Problem statement
Every line in the data below that has the word "Pnma" should be returned.

Dataset entries
{"formula": "Ba4ZrCu2RuO11", "sg": "Fm-3m, #225", "xc": "ML-r2SCAN, without spin-orbit coupling, over all directions", "mean electron mass [electron masses]": 2.40}
{"formula": "CsK2Li2CuS18", "sg": "P-1, #2", "xc": "ML-r2SCAN+rVV10", "mean electron mass [electron masses]": 4.2}
{"formula": "Cs2PuCl4F2", "sg": "C2/m", "xc": "ML-r2SCAN+rVV10", "mean electron mass [electron masses]": 33}
{"formula": "CsBi(SO4)2", "sg": "R-3, #148", "xc": "ML-r2SCAN", "mean electron mass [electron masses]": 1.35}
{"formula": "C3H9AlCl3As", "sg": "P2_1/m, #11", "xc": "ML-r2SCAN+rVV10", "mean electron mass [electron masses]": 1.78}
{"formula": "Sm2PdO4", "sg": "P2_1/c, #14", "xc": "ML-r2SCAN", "mean electron mass [electron masses]": 1.74}
{"formula": "MgBPO", "sg": "Pbca, #61", "xc": "ML-HSE06 with spin-orbit coupling where it matters, over all directions", "mean electron mass [electron masses]": 0.51}
{"formula": "CdCrO4·H2O", "sg": "P2_1/c, #14", "xc": "ML-r2SCAN", "mean electron mass [electron masses]": 6.6}
{"formula": "BaScO2Cl", "sg": "Cmcm, #63", "xc": "ML-r2SCAN+U", "mean electron mass [electron masses]": 1.13}
{"formula": "C10H8N2O5", "sg": "Ima2, #46", "xc": "ML-r2SCAN+rVV10", "mean electron mass [electron masses]": 6.4}
{"formula": "SrFe3BSe6", "sg": "P-4, #81", "xc": "ML-r2SCAN+rVV10", "mean electron mass [electron masses]": 6.2}
{"formula": "Rb2Ga2As2O7", "sg": "P-3m1, #164", "xc": "ML-r2SCAN", "mean electron mass [electron masses]": 0.99}
{"formula": "La2CrO5", "sg": "Pnma, #62", "xc": "ML-r2SCAN+U", "mean electron mass [electron masses]": 11.8}
{"formula": "Ba2HgAs2", "sg": "Cmc2_1, #36", "xc": "ML-r2SCAN+rVV10", "mean electron mass [electron masses]": 0.124}
{"formula": "NaLiBa2Br6", "sg": "P1", "xc": "ML-r2SCAN+rVV10", "mean electron mass [electron masses]": 0.51}
{"formula": "C8H14Cl2Cu2N4S2", "sg": "P21/c", "xc": "ML-r2SCAN+rVV10", "mean electron mass [electron masses]": 7.9}
{"formula": "Mo4W8Se21O3", "sg": "P-1", "xc": "ML-r2SCAN+rVV10", "mean electron mass [electron masses]": 1.06}
{"formula": "K7AgBiTa7O24", "sg": "R3m, #160", "xc": "ML-r2SCAN", "mean electron mass [electron masses]": 0.60}
{"formula": "KYP4O12", "sg": "C2/c, #15", "xc": "ML-r2SCAN", "mean electron mass [electron masses]": 0.55}
{"formula": "Mg10Te8SeS", "sg": "R-3m", "xc": "ML-r2SCAN+rVV10", "mean electron mass [electron masses]": 0.32}
{"formula": "CuCrGeS4", "sg": "Imma", "xc": "ML-r2SCAN", "mean electron mass [electron masses]": 0.47}
{"formula": "K4Rb2WO6", "sg": "P2_1, #4", "xc": "ML-r2SCAN", "mean electron mass [electron masses]": 0.67}
{"formula": "Mg2Cd2Te3S", "sg": "P21", "xc": "ML-r2SCAN+rVV10", "mean electron mass [electron masses]": 0.185}
{"formula": "Sr3SbN", "sg": "C2/m, #12", "xc": "ML-r2SCAN+rVV10", "mean electron mass [electron masses]": 0.46}
{"formula": "orthorhombic Ba(H2PO4)2", "xc": "ML-r2SCAN", "mean electron mass [electron masses]": 0.51}
{"formula": "AgPO3", "sg": "Pnma, #62", "xc": "ML-r2SCAN", "mean electron mass [electron masses]": 0.54}
{"formula": "Rb3Cu6Ni4Sn2Br21", "sg": "P-1, #2", "xc": "ML-r2SCAN+rVV10", "mean electron mass [electron masses]": 8.4}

The answer
{"formula": "La2CrO5", "sg": "Pnma, #62", "xc": "ML-r2SCAN+U", "mean electron mass [electron masses]": 11.8}
{"formula": "AgPO3", "sg": "Pnma, #62", "xc": "ML-r2SCAN", "mean electron mass [electron masses]": 0.54}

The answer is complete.